:: Task brief ::
Reproduce exactly the line with "F -0.81 e |" and the lines after it. Stop at the last line of the data and include nothing else.

:: Stored data ::
| formula | system | method | remark | result |
|---|---|---|---|---|
| amorphous SiO2 with 4.1 OH per nm², carrying the product of O-H* + RuCpEt(CO)2 → O-Ru(C5H5)(CO)2* + C2H6 | reaction Ru(C5H5)(CO)2* + H2 → RuH(CO)2* + CpH, 1.45 nm² cell | HSE06-D3(BJ)//r2SCAN+rVV10 | not checked against measurements; one patch of a glass that a learned potential made; other bonds change too; the precursor's own reaction is doubtful; the slab has a lower form | reaction energy (from the separated reactants to the adsorbed products) 0.99 eV; desorption energy of the gaseous product 0.28 eV |
| F_i in amorphous InGaZnO4 generated with a cooling rate of 270 K/ps | charge -1, as a fluoride ion, with F bonded to Ga at 2.06 Å, In at 2.21 Å | DFT-r2SCAN | a learned potential made the glass | highest harmonic wavenumber of the defect's atoms, with the host held 337 cm-1; Bader charge of that F -0.81 e |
Simulation summary

An O atom (bonded to 1 In, 1 Ga and 1 Zn; 2.51 Å from the defect) at an O vacancy holding one H (charge -1; as H on metal; the missing O was bonded to 2 In, 1 Ga and 1 Zn; nearest metals Zn at 1.6 Å, Ga at 2.2 Å, In at 2.4 Å, Ga at 3.1 Å and In at 3.3 Å) in a-InGaZnO4 was studied in HSE06 on r2SCAN geometries (remark: such values missed their lab check; a learned potential made the glass; metals trap two of the electrons, and in HSE06 such forms are almost never as stable as charge +1), where its ¹⁷O quadrupole coupling C_Q (eQV_zz/h) equals 2.88 MHz.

:: Solution to the exercise ::
| F_i in amorphous InGaZnO4 generated with a cooling rate of 270 K/ps | charge -1, as a fluoride ion, with F bonded to Ga at 2.06 Å, In at 2.21 Å | DFT-r2SCAN | a learned potential made the glass | highest harmonic wavenumber of the defect's atoms, with the host held 337 cm-1; Bader charge of that F -0.81 e |
Simulation summary

An O atom (bonded to 1 In, 1 Ga and 1 Zn; 2.51 Å from the defect) at an O vacancy holding one H (charge -1; as H on metal; the missing O was bonded to 2 In, 1 Ga and 1 Zn; nearest metals Zn at 1.6 Å, Ga at 2.2 Å, In at 2.4 Å, Ga at 3.1 Å and In at 3.3 Å) in a-InGaZnO4 was studied in HSE06 on r2SCAN geometries (remark: such values missed their lab check; a learned potential made the glass; metals trap two of the electrons, and in HSE06 such forms are almost never as stable as charge +1), where its ¹⁷O quadrupole coupling C_Q (eQV_zz/h) equals 2.88 MHz.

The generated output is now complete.